Exercise
Restate exactly the lines from the top of the listing below to the line containing "Ni2CoMoO6; C2/m; -;"; the remaining lines are not wanted.

BEGIN

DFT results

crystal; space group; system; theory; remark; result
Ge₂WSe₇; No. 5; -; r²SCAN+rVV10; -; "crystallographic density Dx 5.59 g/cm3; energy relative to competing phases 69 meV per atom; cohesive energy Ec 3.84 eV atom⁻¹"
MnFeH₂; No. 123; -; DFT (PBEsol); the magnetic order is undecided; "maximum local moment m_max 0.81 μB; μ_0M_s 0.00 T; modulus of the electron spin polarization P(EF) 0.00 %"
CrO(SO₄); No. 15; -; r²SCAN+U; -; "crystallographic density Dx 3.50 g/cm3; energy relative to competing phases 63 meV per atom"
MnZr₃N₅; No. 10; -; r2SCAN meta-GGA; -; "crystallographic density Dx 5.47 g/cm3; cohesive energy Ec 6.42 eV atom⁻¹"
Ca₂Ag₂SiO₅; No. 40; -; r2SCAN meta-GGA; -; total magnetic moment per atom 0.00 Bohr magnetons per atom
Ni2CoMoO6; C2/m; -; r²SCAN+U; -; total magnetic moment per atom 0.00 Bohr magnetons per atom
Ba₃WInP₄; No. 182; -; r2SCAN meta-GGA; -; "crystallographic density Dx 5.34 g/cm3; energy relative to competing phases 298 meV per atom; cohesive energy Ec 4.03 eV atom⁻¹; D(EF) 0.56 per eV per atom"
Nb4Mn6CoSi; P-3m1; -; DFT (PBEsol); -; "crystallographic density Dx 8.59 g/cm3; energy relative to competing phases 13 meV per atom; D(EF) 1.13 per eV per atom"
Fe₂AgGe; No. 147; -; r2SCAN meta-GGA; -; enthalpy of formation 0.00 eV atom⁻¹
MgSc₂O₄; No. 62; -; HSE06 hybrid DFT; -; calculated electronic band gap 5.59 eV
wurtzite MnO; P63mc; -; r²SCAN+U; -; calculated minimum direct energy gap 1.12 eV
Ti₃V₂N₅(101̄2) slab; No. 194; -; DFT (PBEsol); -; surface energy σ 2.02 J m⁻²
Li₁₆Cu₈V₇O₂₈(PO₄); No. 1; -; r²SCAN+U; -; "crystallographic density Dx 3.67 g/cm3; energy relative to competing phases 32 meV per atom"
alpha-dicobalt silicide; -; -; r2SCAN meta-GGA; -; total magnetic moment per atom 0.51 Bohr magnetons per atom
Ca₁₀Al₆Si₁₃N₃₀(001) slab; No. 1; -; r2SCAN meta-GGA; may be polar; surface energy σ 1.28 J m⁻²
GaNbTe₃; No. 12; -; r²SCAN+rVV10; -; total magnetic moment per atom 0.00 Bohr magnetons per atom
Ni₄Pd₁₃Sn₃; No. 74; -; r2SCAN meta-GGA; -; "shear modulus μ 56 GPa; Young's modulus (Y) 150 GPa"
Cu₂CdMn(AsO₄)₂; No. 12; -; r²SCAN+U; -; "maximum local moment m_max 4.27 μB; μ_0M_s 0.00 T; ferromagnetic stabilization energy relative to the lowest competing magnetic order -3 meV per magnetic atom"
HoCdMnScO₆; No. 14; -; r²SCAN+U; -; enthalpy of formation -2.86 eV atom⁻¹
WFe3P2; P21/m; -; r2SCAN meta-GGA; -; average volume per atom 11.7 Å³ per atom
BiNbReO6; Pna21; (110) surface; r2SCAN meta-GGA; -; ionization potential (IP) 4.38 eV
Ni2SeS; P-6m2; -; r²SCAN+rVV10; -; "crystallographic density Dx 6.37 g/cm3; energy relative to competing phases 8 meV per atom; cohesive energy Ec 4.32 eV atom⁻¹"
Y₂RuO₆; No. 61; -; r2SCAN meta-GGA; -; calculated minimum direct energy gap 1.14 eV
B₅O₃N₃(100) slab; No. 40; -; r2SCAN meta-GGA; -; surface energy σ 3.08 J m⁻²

END

Answer to this problem
DFT results

crystal; space group; system; theory; remark; result
Ge₂WSe₇; No. 5; -; r²SCAN+rVV10; -; "crystallographic density Dx 5.59 g/cm3; energy relative to competing phases 69 meV per atom; cohesive energy Ec 3.84 eV atom⁻¹"
MnFeH₂; No. 123; -; DFT (PBEsol); the magnetic order is undecided; "maximum local moment m_max 0.81 μB; μ_0M_s 0.00 T; modulus of the electron spin polarization P(EF) 0.00 %"
CrO(SO₄); No. 15; -; r²SCAN+U; -; "crystallographic density Dx 3.50 g/cm3; energy relative to competing phases 63 meV per atom"
MnZr₃N₅; No. 10; -; r2SCAN meta-GGA; -; "crystallographic density Dx 5.47 g/cm3; cohesive energy Ec 6.42 eV atom⁻¹"
Ca₂Ag₂SiO₅; No. 40; -; r2SCAN meta-GGA; -; total magnetic moment per atom 0.00 Bohr magnetons per atom
Ni2CoMoO6; C2/m; -; r²SCAN+U; -; total magnetic moment per atom 0.00 Bohr magnetons per atom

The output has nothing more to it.